# [Exercise description]
Scan the records for the word "sound". Return each line where it is found.

# [The records]
______________________________

Ru3B4 (space group Immm) by ML-DFT (r2SCAN) => size of the spin polarisation at Fermi level 2.2 %
Br2CsFr (space group R-3m) by ML-r²SCAN+rVV10 => distance to the next valence band 0.002 eV
Hg2MoO7Te (space group P21) by ML-DFT (r2SCAN) => mean sound speed 1.79 km/s
Pt6Rh5W (space group Immm) by ML-DFT (r2SCAN) => interband ε2 (1.5 eV) 49.7
Y6Pd2Sn (space group P4/nmm) by ML-DFT (r2SCAN) => rms Fermi velocity 2.03 ×10⁵ m/s
Ga2Mg2Ni3 (space group R-3m) by ML-DFT (r2SCAN) => mean sound speed 3.25 km/s
BGa3N4 (space group P-43m), T/K = 300 by ML-DFT (r2SCAN) => median speed (heat carriers) 4.55 km/s
CaCu2(BO3)2 (space group I-42m) by ML-hybrid DFT (HSE06) => electronic polarisability 12.2 Å³ per formula unit
Au8Cs3SeY2 (space group P4/mmm) by ML-r²SCAN+rVV10 => interband ε2 (5 eV) 5.22
Mn3N4 (space group Pnnm) by ML-DFT (r2SCAN) => density 5.28 g/cm³
AgF6HgRb (space group P312) by ML-DFT (r2SCAN) => predicted least direct gap 1.53 eV
Zr3Co8Cu (space group R3m) by ML-DFT (r2SCAN) => lowest plasma frequency 2.40 eV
ML-r²SCAN+rVV10 predicts that a Ga3SbS6(0 0 1) slab (space group P21/m, no. 11) (from the bulk band edges) has an ionization potential of 6.17 eV. ML-r2SCAN predicts that In2AuBe2 (space group P4/mbm, no. 127) has a predicted band gap of 0.00 eV. ML-r2SCAN gives amorphous In33Sn26Ga22Si19 oxide (remark: a learned potential made the glass) a static dielectric constant of 12.2. ML-r²SCAN+U gives a Ni2Mn3LiF11(0 0 1) slab (space group P21212, no. 18) (from the bulk band edges) an ionization potential of 6.20 eV.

Estimates from a network trained on simulations for materials that may not exist

formula  symmetry  case  method  remark  formation energy with Fermi level in mid gap [eV]
BaSr2O3  P-3m1  Y on Sr's site, in the growth that favours it most  ML-r2SCAN with HSE06 band edges  further charges may be stable  -1.62
Bi11GaF36  C2  F vacancy, in the growth that favours it most  ML-r2SCAN with HSE06 band edges  further charges may be stable  0.00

ML-r2SCAN+rVV10 gives ThSi₃₁C₃₂ in P-43m, #215 a G-modulus of 183 GPa. an ML model of a learned potential gives amorphous silicon aluminum oxynitride (Al/(Si+Al) = 0.3, N/(N+O) = 0.07) a mass per unit volume of 2.40 g/cm^3. ML-r2SCAN meta-GGA gives Ni₃As₇O₂₀ in Cmmm, #65 an incompressibility of 205 GPa. ML-r2SCAN with HSE06 band edges gives a native titanium interstitial in Li₂TiSe₃ in C2/m, #12 (optimal growth conditions for forming the defect) (remark: further charges may be stable) a formation energy ΔEf with the Fermi level at the center of the bandgap of -0.51 eV. ML-r2SCAN+D3 predicts that amorphous Ge25Si23Te52 (remark: a learned potential made the glass) has a formation energy per atom of 0.07 eV/atom. ML-HSE06 hybrid DFT gives UCuSe₂ in Pnma, #62 a predicted VBM–CBM gap of 1.19 eV. ML-HSE06 + spin-orbit coupling gives the InGaP (31.25% In)–GaAsP (37.5% P) heterointerface, coherently strained to (001)-oriented InP (remark: this method failed a lab check) a valence band offset (In₀.₃₁₂₅Ga₀.₆₈₇₅P relative to GaAs₀.₆₂₅P₀.₃₇₅) of -0.26 eV. ML-r2SCAN with hybrid band edges gives an a-TeO₀.₈N₀.₈/InAs gate stack (remark: a learned potential made the glass; this method failed a lab check) a ΔEc (Te₁O₀.₈N₀.₈ relative to InAs) of 2.00 eV.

1. film of Zn (0001) on N-terminated ε-Fe2N-type Ta2N (0001): ML-r2SCAN+rVV10 (remark: this method failed a lab check) W_sep 0.97 J m⁻²
2. film of Al3Sc (111) on FeSi-type CoSi (001): ML-r2SCAN+rVV10 (remark: this method failed a lab check) W_sep 2.91 J m⁻²
3. film of CuAu (101) on orthorhombic perovskite-type SrSnO3 (001): ML-r2SCAN+rVV10 (remark: this method failed a lab check) W_sep 1.27 J m⁻²
4. film of Ir (111) on Ga2O3 (100) (β-gallia type): ML-r2SCAN+rVV10 (remark: this method failed a lab check) W_sep 0.92 J m⁻²
5. film of CoAl (110) on FeB-type HfSi (210): ML-r2SCAN+rVV10 (remark: this method failed a lab check) W_sep 3.26 J m⁻²
6. film of NiAl (110) on TiO2 (101) (rutile type): ML-r2SCAN+rVV10 (remark: this method failed a lab check) W_sep 1.20 J m⁻²
7. film of Cu (001) on rock salt-type ZrC (110): ML-r2SCAN+rVV10 (remark: this method failed a lab check) W_sep 3.41 J m⁻²
8. film of Ta (110) on spinel-type ZnAl2O4 (001): ML-r2SCAN+rVV10 (remark: this method failed a lab check) W_sep 1.49 J m⁻²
Approximate values from a learned model for possibly hypothetical materials.

Task: estimate the ML-HSE result for Li7Nb(SO4)6 (R-3).
Answer: predicted band gap 4.39 eV

Task: estimate the ML-HSE result for Cr4Te4Rh2Se3S2 (P3).
Answer: predicted band gap 0.00 eV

Formula & Space group & Case & Method & Remark & Result \\
\hline
Ga2AsSb/amorphous B0.6Al0.4O1.5 interface & - & - & ML-r2SCAN with hybrid band edges & a learned potential made the glass; this method failed a lab check & conduction band offset (B0.6Al0.4O1.5 relative to Ga2AsSb) 3.91 eV \\
O6RbSrTa2(101) surface & P4/mmm & - & ML-r2SCAN+rVV10 & - & electron work function 2.38 eV \\
CdCe2Rh2 & Immm & - & ML-DFT (r2SCAN) & - & G 22.1 GPa \\
CrCuO8S2 & C2/m & - & ML-r2SCAN+U & without LO-TO splitting & highest phonon wavenumber at q = 0 (without LO–TO splitting) 1243 cm⁻¹ \\
Pd(111) bonded to Nb2C(0001) (anti-CdI2 structure) & - & - & ML-r2SCAN+rVV10 & this method failed a lab check & W_sep 5.41 J/m2 \\
Fe2MoO9Zn3 & C2/m & - & ML-r2SCAN+U & without LO-TO splitting & highest phonon wavenumber at q = 0 (without LO–TO splitting) 829 cm⁻¹ \\
interface of La0.5Y0.5Al0.5In0.5O3 with NaSbO3, (001) orientation, at the in-plane lattice constant of KNbO3 & - & - & an ML model of a dielectric-dependent hybrid + SOC & this method failed a lab check & valence-band offset (La0.5Y0.5Al0.5In0.5O3 minus NaSbO3) 0.39 eV \\
crystalline Ta3HfC4–amorphous HfO2 interface & - & - & ML-DFT (r2SCAN) & a learned potential made the glass & unrelaxed work of separation 2.02 J/m2 \\
amorphous Si60Ta32Mo8 oxide & - & - & an ML model of a learned potential & - & density 3.81 g/cm³ \\
ScSn2/GaN(000-1) stack & - & - & ML-r2SCAN with HSE06 band edges & this method failed a lab check & Schottky barrier Φ_n 0.44 eV \\
TiCu2Al/InGaAs2(001) stack & - & - & ML-DFT (r2SCAN) & - & interface energy per unit area 0.76 J/m2 \\
Cd4HgTe5 & I-4 & substitutional Li impurity at the Cd site (LiCd) & ML-hybrid DFT (HSE06) & further charges may be stable & acceptor level (0/-1) above E_v 0.03 eV \\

______________________________

# [Your response]
Hg2MoO7Te (space group P21) by ML-DFT (r2SCAN) => mean sound speed 1.79 km/s
Ga2Mg2Ni3 (space group R-3m) by ML-DFT (r2SCAN) => mean sound speed 3.25 km/s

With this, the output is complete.